### Work instruction
Give the number of lines below that contain the word "remark", and nothing else.

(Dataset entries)

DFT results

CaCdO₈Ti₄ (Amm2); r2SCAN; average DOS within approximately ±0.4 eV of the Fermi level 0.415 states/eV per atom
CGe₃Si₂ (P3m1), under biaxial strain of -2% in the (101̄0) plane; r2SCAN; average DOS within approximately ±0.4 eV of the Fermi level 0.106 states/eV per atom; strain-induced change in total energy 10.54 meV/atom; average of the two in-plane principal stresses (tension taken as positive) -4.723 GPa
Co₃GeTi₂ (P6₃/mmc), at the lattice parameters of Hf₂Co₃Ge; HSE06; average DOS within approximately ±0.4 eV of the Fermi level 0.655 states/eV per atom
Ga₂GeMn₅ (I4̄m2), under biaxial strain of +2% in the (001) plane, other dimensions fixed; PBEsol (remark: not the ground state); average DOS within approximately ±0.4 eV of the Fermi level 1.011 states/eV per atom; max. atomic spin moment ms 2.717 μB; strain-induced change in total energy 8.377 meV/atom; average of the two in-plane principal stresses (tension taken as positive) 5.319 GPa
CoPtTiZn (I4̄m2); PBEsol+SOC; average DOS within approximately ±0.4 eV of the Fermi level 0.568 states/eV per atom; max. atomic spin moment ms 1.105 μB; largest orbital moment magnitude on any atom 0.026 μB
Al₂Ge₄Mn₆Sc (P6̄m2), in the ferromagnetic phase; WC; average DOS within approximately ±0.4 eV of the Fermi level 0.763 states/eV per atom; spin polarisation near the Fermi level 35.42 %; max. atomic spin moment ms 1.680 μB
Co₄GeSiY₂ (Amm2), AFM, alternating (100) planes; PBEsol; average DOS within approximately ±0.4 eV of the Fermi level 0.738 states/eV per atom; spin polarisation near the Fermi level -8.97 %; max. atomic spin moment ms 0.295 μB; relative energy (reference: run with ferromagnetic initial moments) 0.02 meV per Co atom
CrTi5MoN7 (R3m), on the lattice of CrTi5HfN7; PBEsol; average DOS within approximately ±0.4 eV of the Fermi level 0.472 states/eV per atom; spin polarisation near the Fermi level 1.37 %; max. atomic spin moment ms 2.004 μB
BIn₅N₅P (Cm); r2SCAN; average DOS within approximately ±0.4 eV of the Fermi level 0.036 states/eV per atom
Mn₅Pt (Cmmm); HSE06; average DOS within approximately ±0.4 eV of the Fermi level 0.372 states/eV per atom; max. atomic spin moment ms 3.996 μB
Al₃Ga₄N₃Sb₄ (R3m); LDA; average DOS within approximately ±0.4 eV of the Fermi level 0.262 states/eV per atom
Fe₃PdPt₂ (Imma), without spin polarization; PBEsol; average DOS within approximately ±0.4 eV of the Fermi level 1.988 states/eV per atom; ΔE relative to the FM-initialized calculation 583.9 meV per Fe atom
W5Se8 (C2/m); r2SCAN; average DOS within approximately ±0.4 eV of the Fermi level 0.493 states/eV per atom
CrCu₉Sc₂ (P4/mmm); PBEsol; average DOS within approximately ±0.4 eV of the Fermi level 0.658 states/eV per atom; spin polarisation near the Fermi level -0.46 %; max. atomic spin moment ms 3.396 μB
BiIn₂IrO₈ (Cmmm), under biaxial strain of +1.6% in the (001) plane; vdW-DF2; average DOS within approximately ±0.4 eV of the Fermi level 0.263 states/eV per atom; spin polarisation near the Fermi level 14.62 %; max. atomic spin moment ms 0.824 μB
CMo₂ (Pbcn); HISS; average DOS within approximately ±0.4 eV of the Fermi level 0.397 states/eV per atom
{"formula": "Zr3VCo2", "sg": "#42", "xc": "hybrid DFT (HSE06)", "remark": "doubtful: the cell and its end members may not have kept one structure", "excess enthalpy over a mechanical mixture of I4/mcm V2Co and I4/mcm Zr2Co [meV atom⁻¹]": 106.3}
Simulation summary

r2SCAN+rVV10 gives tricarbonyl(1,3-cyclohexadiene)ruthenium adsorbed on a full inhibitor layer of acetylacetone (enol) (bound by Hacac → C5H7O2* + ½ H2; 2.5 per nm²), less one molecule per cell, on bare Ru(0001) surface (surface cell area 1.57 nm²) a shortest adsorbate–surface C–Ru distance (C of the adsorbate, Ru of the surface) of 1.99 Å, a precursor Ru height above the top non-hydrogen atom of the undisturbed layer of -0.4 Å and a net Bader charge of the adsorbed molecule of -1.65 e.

### Answer space
2